_Assigned task_
Within the data below, copy each line where the string "average" is found.

═════ Supplied material

| compound | space group | method | result |
|---|---|---|---|
| PdCu2Au | P4/mmm | r²SCAN | product of resistivity and electron mean free path along the least favourable axis 11.9 ×10⁻¹⁶ Ω m² |
| orthorhombic C6H12Cl2GeSe2 | Cmc2_1 | r2SCAN+rVV10 | mean net atomic charge of Ge from Bader analysis 0.97 e; mean net atomic charge of C from Bader analysis -0.11 e; mean net atomic charge of H from Bader analysis 0.05 e; mean net atomic charge of Se from Bader analysis 0.17 e; mean net atomic charge of Cl from Bader analysis -0.65 e |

Simulation summary

ordered AlP$_{0.5}$Sb$_{0.5}$ in R3m
functional: PET-OMAD-S (machine-learned potential)
shear modulus (Hill average): 30.27 GPa
Young's modulus (Hill average): 78.38 GPa
elastic constant C11: 104.4 GPa
elastic constant C12: 43.40 GPa
elastic constant C13: 37.84 GPa
elastic constant C33: 126.8 GPa

ordered Hg$_{0.5}$Mg$_{0.5}$S in R3m
functional: PET-OMAD-S (machine-learned potential)
shear modulus (Hill average): 15.28 GPa
Young's modulus (Hill average): 42.08 GPa
elastic constant C11: 84.01 GPa
elastic constant C12: 48.48 GPa
elastic constant C13: 41.17 GPa
elastic constant C33: 82.93 GPa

Computed values

formula & symmetry & functional & result \\
\hline
Ti$_4$S & No. 13 & r²SCAN & D$_{calc}$ 4.32 g/cm^3; energy above the convex hull of competing phases 171 meV atom⁻¹; atomization energy per atom 4.90 eV/atom; DOS at E$_F$ 0.75 per eV per atom \\
TlMgNa$_2$ & No. 216 & r²SCAN & D$_{calc}$ 4.48 g/cm^3; energy above the convex hull of competing phases 9 meV atom⁻¹; atomization energy per atom 1.58 eV/atom; DOS at E$_F$ 0.39 per eV per atom \\
Ca$_2$Li$_3$SbO$_6$ & No. 70 & r²SCAN & D$_{calc}$ 3.78 g/cm^3; energy above the convex hull of competing phases 32 meV atom⁻¹; atomization energy per atom 4.76 eV/atom \\
ZnCsI$_3$ & No. 36 & r2SCAN+rVV10 & D$_{calc}$ 4.58 g/cm^3; energy above the convex hull of competing phases -1 meV atom⁻¹; atomization energy per atom 2.50 eV/atom \\
Pd$_2$La$_2$O$_7$ & No. 227 & r2SCAN+rVV10 & D$_{calc}$ 6.96 g/cm^3; energy above the convex hull of competing phases -34 meV atom⁻¹; atomization energy per atom 5.46 eV/atom \\
Ni$_3$Ca & No. 166 & r2SCAN+rVV10 & D$_{calc}$ 6.41 g/cm^3; energy above the convex hull of competing phases -4 meV atom⁻¹; atomization energy per atom 4.34 eV/atom; DOS at E$_F$ 0.67 per eV per atom \\
Cu2MgSnTe4 & I-4 & r2SCAN+rVV10 & D$_{calc}$ 5.49 g/cm^3; energy above the convex hull of competing phases 30 meV atom⁻¹; atomization energy per atom 3.28 eV/atom \\
Ru$_2$Tb$_5$Te$_2$ & No. 63 & r²SCAN & D$_{calc}$ 8.87 g/cm^3; energy above the convex hull of competing phases 36 meV atom⁻¹; DOS at E$_F$ 0.74 per eV per atom \\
Computed values

gaseous MoO2F2⁺, doublet, cation of: difluorodioxomolybdenum / ωB97X-D3(BJ) / O-Mo-O angle: 99 degrees
gaseous MoO2Cl2⁺, doublet, cation of: dichlorodioxomolybdenum / ωB97X-D3(BJ) / O-Mo-O angle: 101 degrees
gaseous MoO2MeCl, name: chloro(methyl)dioxomolybdenum / ωB97X-D3(BJ) / O-Mo-O angle: 109 degrees
gaseous MoO2EtCl⁻, doublet, anion of: chloro(ethyl)dioxomolybdenum / ωB97X-D3(BJ) / O-Mo-O angle: 120 degrees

══════════

_Task solution_
shear modulus (Hill average): 30.27 GPa
Young's modulus (Hill average): 78.38 GPa
shear modulus (Hill average): 15.28 GPa
Young's modulus (Hill average): 42.08 GPa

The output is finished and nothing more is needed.